→ About this exercise
Look through the entries below and extract exactly the lines from the one containing "Si 1.823 7.43 13.933" through the one containing "Si 5.44 2.639 16.531", ends included.

→ Supplied information
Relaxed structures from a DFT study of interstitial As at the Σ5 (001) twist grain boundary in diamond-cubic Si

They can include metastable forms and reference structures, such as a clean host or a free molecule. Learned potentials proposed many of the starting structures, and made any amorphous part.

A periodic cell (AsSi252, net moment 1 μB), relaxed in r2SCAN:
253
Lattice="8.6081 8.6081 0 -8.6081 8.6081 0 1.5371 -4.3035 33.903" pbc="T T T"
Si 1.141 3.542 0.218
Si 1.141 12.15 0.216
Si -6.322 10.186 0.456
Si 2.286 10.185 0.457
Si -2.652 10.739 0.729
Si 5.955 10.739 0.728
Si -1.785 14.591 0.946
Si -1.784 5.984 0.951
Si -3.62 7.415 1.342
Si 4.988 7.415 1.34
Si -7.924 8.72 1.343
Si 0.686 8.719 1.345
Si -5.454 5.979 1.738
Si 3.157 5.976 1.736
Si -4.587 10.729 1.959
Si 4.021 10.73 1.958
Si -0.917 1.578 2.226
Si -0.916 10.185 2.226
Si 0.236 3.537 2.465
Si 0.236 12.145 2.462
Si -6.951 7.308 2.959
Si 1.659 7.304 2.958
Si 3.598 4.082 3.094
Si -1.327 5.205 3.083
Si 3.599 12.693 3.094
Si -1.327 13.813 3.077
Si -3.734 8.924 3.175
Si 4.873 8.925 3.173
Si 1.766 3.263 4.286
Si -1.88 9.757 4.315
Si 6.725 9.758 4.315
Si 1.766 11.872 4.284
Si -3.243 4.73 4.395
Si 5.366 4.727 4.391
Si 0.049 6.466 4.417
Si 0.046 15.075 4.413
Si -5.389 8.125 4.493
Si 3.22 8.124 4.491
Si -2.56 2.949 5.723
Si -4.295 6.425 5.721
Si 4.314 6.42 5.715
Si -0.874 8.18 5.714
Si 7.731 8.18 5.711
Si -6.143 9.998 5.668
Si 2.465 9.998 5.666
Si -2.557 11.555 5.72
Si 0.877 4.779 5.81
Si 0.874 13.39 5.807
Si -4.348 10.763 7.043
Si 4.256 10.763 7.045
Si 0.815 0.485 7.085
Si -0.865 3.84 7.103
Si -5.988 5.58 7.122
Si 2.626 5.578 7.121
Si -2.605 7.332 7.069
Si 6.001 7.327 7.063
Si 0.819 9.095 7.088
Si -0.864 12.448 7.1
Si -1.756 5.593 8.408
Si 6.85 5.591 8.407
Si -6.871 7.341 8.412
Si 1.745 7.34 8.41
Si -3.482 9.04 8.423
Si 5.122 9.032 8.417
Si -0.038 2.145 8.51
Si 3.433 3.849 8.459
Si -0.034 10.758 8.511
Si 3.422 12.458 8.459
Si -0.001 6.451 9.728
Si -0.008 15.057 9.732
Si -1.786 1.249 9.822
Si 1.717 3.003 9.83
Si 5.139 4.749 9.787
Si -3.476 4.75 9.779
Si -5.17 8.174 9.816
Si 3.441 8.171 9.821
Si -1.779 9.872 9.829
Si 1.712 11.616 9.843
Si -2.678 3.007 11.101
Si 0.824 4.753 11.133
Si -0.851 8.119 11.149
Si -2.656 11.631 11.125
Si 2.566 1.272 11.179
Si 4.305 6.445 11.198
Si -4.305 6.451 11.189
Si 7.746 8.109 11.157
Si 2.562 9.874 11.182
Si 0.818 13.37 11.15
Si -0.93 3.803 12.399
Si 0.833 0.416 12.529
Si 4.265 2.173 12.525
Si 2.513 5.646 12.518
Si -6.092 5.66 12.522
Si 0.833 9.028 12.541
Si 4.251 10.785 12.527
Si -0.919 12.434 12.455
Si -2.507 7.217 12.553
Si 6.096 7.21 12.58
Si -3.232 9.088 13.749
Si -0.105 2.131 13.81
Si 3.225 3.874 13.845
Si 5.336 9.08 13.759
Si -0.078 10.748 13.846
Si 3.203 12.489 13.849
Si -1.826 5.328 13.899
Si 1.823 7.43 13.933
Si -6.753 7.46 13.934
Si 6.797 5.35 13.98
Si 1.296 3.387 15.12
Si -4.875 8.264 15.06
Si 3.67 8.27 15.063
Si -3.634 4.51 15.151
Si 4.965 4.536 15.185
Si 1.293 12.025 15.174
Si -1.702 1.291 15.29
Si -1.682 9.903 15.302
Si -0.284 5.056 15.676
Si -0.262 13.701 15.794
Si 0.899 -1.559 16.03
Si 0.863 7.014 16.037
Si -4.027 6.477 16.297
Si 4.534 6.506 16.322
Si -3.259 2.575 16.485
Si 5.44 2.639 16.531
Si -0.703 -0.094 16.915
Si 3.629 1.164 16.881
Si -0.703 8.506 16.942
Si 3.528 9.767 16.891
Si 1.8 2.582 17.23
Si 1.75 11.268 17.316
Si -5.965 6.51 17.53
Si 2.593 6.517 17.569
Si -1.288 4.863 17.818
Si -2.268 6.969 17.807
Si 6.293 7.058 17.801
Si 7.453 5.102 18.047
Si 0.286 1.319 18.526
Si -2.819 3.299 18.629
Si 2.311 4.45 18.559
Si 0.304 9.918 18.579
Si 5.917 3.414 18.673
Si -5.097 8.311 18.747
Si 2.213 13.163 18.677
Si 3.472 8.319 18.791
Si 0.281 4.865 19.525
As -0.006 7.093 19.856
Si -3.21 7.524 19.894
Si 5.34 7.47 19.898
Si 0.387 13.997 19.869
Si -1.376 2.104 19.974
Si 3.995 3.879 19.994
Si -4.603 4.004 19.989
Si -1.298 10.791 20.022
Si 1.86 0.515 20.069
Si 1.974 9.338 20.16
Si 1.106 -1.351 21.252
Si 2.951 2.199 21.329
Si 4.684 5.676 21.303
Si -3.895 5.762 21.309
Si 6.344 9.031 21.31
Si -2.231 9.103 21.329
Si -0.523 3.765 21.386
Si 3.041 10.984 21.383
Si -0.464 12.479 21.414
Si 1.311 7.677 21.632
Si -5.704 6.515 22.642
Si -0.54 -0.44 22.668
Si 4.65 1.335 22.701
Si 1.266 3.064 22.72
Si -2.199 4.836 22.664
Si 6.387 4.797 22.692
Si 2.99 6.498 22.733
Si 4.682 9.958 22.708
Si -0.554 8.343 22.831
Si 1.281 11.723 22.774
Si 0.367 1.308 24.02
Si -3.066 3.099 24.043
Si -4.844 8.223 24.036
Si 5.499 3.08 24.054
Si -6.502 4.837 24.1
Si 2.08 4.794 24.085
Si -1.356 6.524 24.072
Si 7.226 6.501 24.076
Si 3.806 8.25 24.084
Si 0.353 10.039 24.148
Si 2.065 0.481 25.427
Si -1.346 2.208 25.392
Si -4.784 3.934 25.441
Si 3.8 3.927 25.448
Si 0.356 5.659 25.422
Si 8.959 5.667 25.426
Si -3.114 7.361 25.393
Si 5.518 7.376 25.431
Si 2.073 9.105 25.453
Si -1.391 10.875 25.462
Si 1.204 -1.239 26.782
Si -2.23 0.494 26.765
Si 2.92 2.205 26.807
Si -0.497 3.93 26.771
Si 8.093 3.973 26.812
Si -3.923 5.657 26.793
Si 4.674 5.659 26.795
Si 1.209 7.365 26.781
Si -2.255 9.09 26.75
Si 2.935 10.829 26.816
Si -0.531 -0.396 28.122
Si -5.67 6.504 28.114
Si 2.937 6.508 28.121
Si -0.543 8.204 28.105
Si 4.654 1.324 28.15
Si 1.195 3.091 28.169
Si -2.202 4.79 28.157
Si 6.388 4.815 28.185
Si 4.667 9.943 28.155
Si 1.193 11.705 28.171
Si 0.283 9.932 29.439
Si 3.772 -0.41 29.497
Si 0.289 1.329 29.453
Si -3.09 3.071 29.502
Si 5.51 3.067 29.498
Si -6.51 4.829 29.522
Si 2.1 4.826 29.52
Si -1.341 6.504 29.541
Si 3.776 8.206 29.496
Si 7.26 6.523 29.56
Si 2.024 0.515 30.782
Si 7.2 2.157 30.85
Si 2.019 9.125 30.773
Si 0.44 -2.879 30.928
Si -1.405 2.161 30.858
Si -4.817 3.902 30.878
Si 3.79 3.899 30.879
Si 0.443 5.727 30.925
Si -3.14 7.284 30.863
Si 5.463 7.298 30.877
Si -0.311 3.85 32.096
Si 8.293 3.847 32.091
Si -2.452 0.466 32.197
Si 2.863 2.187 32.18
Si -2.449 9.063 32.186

→ Result of the task
Si 1.823 7.43 13.933
Si -6.753 7.46 13.934
Si 6.797 5.35 13.98
Si 1.296 3.387 15.12
Si -4.875 8.264 15.06
Si 3.67 8.27 15.063
Si -3.634 4.51 15.151
Si 4.965 4.536 15.185
Si 1.293 12.025 15.174
Si -1.702 1.291 15.29
Si -1.682 9.903 15.302
Si -0.284 5.056 15.676
Si -0.262 13.701 15.794
Si 0.899 -1.559 16.03
Si 0.863 7.014 16.037
Si -4.027 6.477 16.297
Si 4.534 6.506 16.322
Si -3.259 2.575 16.485
Si 5.44 2.639 16.531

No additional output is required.